▶ **Brief**
From first line to last, write out the data precisely as shown.

▶ **Source data**
Calculations on monoclinic Li4Sr2MgSi2N6 (space group No. 12) (temperature: 300, mass of: Mg, mass: 3.0) with Boltzmann equation in r2SCAN, with Mg's mass set to 3 yield a coherence fraction κ_C/(κ_P + κ_C) at 300 K from r2SCAN BTE calculations with one element's mass modified of 16.00 %, a four-phonon contribution to the total scattering rate of heat-carrying phonons at 300 K with one element's mass modified (BTE, r2SCAN) of 10.0 %, a phonon mean free path at 50% cumulative lattice thermal conductivity at 300 K (BTE, r2SCAN, one element's mass changed) of 15.4 nm, an a-axis lattice thermal conductivity κ_lat at 300 K with mass substitution on one element (r2SCAN, phonon BTE) of 3.06 W m⁻¹ K⁻¹, a κ_L along b at 300 K (r2SCAN, phonon BTE, modified mass for one element) of 2.27 W m⁻¹ K⁻¹ and a r²SCAN Boltzmann transport lattice thermal conductivity κ_lat along c at 300 K with an artificial mass for one element of 3.06 W m⁻¹ K⁻¹.
With r2SCAN, we obtain for monoclinic Ba3Ti3O8 (space group No. 12) a volume of 14.0 Å^3/atom.
Calculations on the (010) facet of monoclinic PbAl2Br8 (space group No. 12) with r2SCAN+rVV10 yield a surface energy γ of 0.08 J m-2.
Calculations on RbCa2Nb3O10 (space group P4/mmm) with MPB, on r2SCAN with the gap of HSE06 yield a minimum wavelength for anomalous GVD in a waveguide of 634 nm.
Calculations on the (110) surface of B2 PdAl (space group Pm-3m) with r2SCAN yield a WF of 4.84 eV.
With r2SCAN, we obtain for monoclinic MgBe2Se3 (space group No. 9) a lattice thermal conductivity along the most conductive direction at 300 K (BTE, r2SCAN) of 20.03 W m⁻¹ K⁻¹.
Calculations on orthorhombic ScCoSn (space group No. 62) with r2SCAN yield a volume of 18.5 Å^3/atom.
Calculations on trigonal Cs2PtF6 (space group No. 164) with r2SCAN+rVV10 yield a crystallographic density D_x of 5.91 g/cm^3, an energy relative to competing phases of -74 meV atom⁻¹ and a cohesive energy of the solid of 3.89 eV/atom.
With r2SCAN+U, we obtain for monoclinic Ba2CuTeO6 (space group No. 12) a magnetic moment of 0.00 μ_B/atom.
Calculations on ZnInPS (space group R3m) with AMSET without the carriers' screening of phonons (r2SCAN's bands fitted to HSE06's, with spin-orbit coupling) yield an n-type carrier mobility at 600 K computed with AMSET of 140 cm²/Vs, a peak n-type thermoelectric power factor S²σ at 600 K from AMSET of 4.9 μW/(cm K²), an AMSET thermopower at n = 10¹⁹ cm⁻³ and T = 600 K of -171 uV/K, a peak n-type ZT at 600 K with an assumed lattice thermal conductivity of 0.24, a second-best-axis μ_n at 600 K computed with AMSET of 139 cm²/Vs and a Fröhlich scattering rate for electrons in the pristine material at 600 K of 67.6 per ps.
With r2SCAN, we obtain for tetragonal ZrTa2N (space group No. 129) a square root of the Fermi-surface average of v_F² of 4.39 10⁵ m/s, a ħω_p,a of 4.84 eV, an ω_p,b of 4.84 eV and an intraband plasma frequency for c-axis polarisation of 3.84 eV.
Calculations on rhombohedral Li2MoO4 (space group No. 148) with r2SCAN, of the electrons alone, at long wavelengths yield a birefringence δ of 0.003 and an optical refractive index of 1.669.
Calculations on ZnSiAsP (space group Cc) with r2SCAN+rVV10 yield a magnetic moment of 0.00 μ_B/atom.
Calculations on monoclinic Bi3PTe2 (space group No. 15) with r2SCAN+rVV10 yield a second-highest principal plasma energy divided by the highest of 0.67, a flat-surface solar absorptance of 22 %, a light transmittance τ_v of a layer of thickness 200 nm under daylight illumination of 0.00 %, a plasmonic figure of merit −ε′/ε″ at 555 nm of 1.36, a reflectance R at λ = 555 nm of 81 % and an absolute reflectance anisotropy between polarizations at 555 nm of 5 points.
Calculations on hexagonal LuCu4In (space group No. 186) with r2SCAN yield a magnetic moment of 0.00 μ_B/atom.
Calculations on the (0001) surface of SmMn6Sn6 (space group P6/mmm) with r2SCAN yield a surface energy γ of 0.89 J m-2.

▶ **Exercise solution**
Calculations on monoclinic Li4Sr2MgSi2N6 (space group No. 12) (temperature: 300, mass of: Mg, mass: 3.0) with Boltzmann equation in r2SCAN, with Mg's mass set to 3 yield a coherence fraction κ_C/(κ_P + κ_C) at 300 K from r2SCAN BTE calculations with one element's mass modified of 16.00 %, a four-phonon contribution to the total scattering rate of heat-carrying phonons at 300 K with one element's mass modified (BTE, r2SCAN) of 10.0 %, a phonon mean free path at 50% cumulative lattice thermal conductivity at 300 K (BTE, r2SCAN, one element's mass changed) of 15.4 nm, an a-axis lattice thermal conductivity κ_lat at 300 K with mass substitution on one element (r2SCAN, phonon BTE) of 3.06 W m⁻¹ K⁻¹, a κ_L along b at 300 K (r2SCAN, phonon BTE, modified mass for one element) of 2.27 W m⁻¹ K⁻¹ and a r²SCAN Boltzmann transport lattice thermal conductivity κ_lat along c at 300 K with an artificial mass for one element of 3.06 W m⁻¹ K⁻¹.
With r2SCAN, we obtain for monoclinic Ba3Ti3O8 (space group No. 12) a volume of 14.0 Å^3/atom.
Calculations on the (010) facet of monoclinic PbAl2Br8 (space group No. 12) with r2SCAN+rVV10 yield a surface energy γ of 0.08 J m-2.
Calculations on RbCa2Nb3O10 (space group P4/mmm) with MPB, on r2SCAN with the gap of HSE06 yield a minimum wavelength for anomalous GVD in a waveguide of 634 nm.
Calculations on the (110) surface of B2 PdAl (space group Pm-3m) with r2SCAN yield a WF of 4.84 eV.
With r2SCAN, we obtain for monoclinic MgBe2Se3 (space group No. 9) a lattice thermal conductivity along the most conductive direction at 300 K (BTE, r2SCAN) of 20.03 W m⁻¹ K⁻¹.
Calculations on orthorhombic ScCoSn (space group No. 62) with r2SCAN yield a volume of 18.5 Å^3/atom.
Calculations on trigonal Cs2PtF6 (space group No. 164) with r2SCAN+rVV10 yield a crystallographic density D_x of 5.91 g/cm^3, an energy relative to competing phases of -74 meV atom⁻¹ and a cohesive energy of the solid of 3.89 eV/atom.
With r2SCAN+U, we obtain for monoclinic Ba2CuTeO6 (space group No. 12) a magnetic moment of 0.00 μ_B/atom.
Calculations on ZnInPS (space group R3m) with AMSET without the carriers' screening of phonons (r2SCAN's bands fitted to HSE06's, with spin-orbit coupling) yield an n-type carrier mobility at 600 K computed with AMSET of 140 cm²/Vs, a peak n-type thermoelectric power factor S²σ at 600 K from AMSET of 4.9 μW/(cm K²), an AMSET thermopower at n = 10¹⁹ cm⁻³ and T = 600 K of -171 uV/K, a peak n-type ZT at 600 K with an assumed lattice thermal conductivity of 0.24, a second-best-axis μ_n at 600 K computed with AMSET of 139 cm²/Vs and a Fröhlich scattering rate for electrons in the pristine material at 600 K of 67.6 per ps.
With r2SCAN, we obtain for tetragonal ZrTa2N (space group No. 129) a square root of the Fermi-surface average of v_F² of 4.39 10⁵ m/s, a ħω_p,a of 4.84 eV, an ω_p,b of 4.84 eV and an intraband plasma frequency for c-axis polarisation of 3.84 eV.
Calculations on rhombohedral Li2MoO4 (space group No. 148) with r2SCAN, of the electrons alone, at long wavelengths yield a birefringence δ of 0.003 and an optical refractive index of 1.669.
Calculations on ZnSiAsP (space group Cc) with r2SCAN+rVV10 yield a magnetic moment of 0.00 μ_B/atom.
Calculations on monoclinic Bi3PTe2 (space group No. 15) with r2SCAN+rVV10 yield a second-highest principal plasma energy divided by the highest of 0.67, a flat-surface solar absorptance of 22 %, a light transmittance τ_v of a layer of thickness 200 nm under daylight illumination of 0.00 %, a plasmonic figure of merit −ε′/ε″ at 555 nm of 1.36, a reflectance R at λ = 555 nm of 81 % and an absolute reflectance anisotropy between polarizations at 555 nm of 5 points.
Calculations on hexagonal LuCu4In (space group No. 186) with r2SCAN yield a magnetic moment of 0.00 μ_B/atom.
Calculations on the (0001) surface of SmMn6Sn6 (space group P6/mmm) with r2SCAN yield a surface energy γ of 0.89 J m-2.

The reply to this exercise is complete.